_WORK ITEM_.
Return each line of the entries that mentions the word "level".

☆ ☆ ☆ ☆

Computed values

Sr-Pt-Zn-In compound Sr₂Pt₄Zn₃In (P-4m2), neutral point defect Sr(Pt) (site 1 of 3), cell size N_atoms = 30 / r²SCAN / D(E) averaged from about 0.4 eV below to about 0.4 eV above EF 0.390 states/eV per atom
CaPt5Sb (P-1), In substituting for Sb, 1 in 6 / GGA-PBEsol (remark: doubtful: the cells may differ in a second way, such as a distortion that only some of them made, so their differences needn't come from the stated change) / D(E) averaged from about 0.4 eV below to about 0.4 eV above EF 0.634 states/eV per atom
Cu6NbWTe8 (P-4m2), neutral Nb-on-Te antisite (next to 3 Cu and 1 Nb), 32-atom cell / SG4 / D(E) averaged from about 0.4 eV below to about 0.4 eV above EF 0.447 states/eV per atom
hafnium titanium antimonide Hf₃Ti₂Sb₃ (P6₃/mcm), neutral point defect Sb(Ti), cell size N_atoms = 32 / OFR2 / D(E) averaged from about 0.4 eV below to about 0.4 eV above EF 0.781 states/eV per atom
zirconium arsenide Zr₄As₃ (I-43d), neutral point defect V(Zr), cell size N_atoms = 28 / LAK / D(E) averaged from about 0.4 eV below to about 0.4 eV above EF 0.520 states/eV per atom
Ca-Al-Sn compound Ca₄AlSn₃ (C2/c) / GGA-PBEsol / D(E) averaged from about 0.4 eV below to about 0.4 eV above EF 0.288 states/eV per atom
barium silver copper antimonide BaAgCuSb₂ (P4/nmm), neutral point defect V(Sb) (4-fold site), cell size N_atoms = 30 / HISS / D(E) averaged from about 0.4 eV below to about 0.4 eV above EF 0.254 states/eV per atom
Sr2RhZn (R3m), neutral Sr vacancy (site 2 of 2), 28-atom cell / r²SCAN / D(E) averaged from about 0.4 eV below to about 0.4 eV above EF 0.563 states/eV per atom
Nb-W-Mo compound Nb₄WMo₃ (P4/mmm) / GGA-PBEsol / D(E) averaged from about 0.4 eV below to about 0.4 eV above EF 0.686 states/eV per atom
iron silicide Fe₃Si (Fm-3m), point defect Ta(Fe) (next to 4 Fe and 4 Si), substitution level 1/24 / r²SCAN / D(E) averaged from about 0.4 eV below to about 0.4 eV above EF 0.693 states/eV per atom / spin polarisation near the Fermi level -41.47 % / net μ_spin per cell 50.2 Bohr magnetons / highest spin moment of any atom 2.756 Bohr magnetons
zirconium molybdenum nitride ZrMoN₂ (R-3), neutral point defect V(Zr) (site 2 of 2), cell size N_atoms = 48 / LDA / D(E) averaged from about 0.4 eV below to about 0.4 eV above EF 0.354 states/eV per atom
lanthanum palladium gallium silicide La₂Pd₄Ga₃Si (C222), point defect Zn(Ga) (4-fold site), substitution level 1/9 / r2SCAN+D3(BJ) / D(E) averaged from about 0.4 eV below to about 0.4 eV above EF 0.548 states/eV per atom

☆ ☆ ☆ ☆

_SOLUTION_.
iron silicide Fe₃Si (Fm-3m), point defect Ta(Fe) (next to 4 Fe and 4 Si), substitution level 1/24 / r²SCAN / D(E) averaged from about 0.4 eV below to about 0.4 eV above EF 0.693 states/eV per atom / spin polarisation near the Fermi level -41.47 % / net μ_spin per cell 50.2 Bohr magnetons / highest spin moment of any atom 2.756 Bohr magnetons
lanthanum palladium gallium silicide La₂Pd₄Ga₃Si (C222), point defect Zn(Ga) (4-fold site), substitution level 1/9 / r2SCAN+D3(BJ) / D(E) averaged from about 0.4 eV below to about 0.4 eV above EF 0.548 states/eV per atom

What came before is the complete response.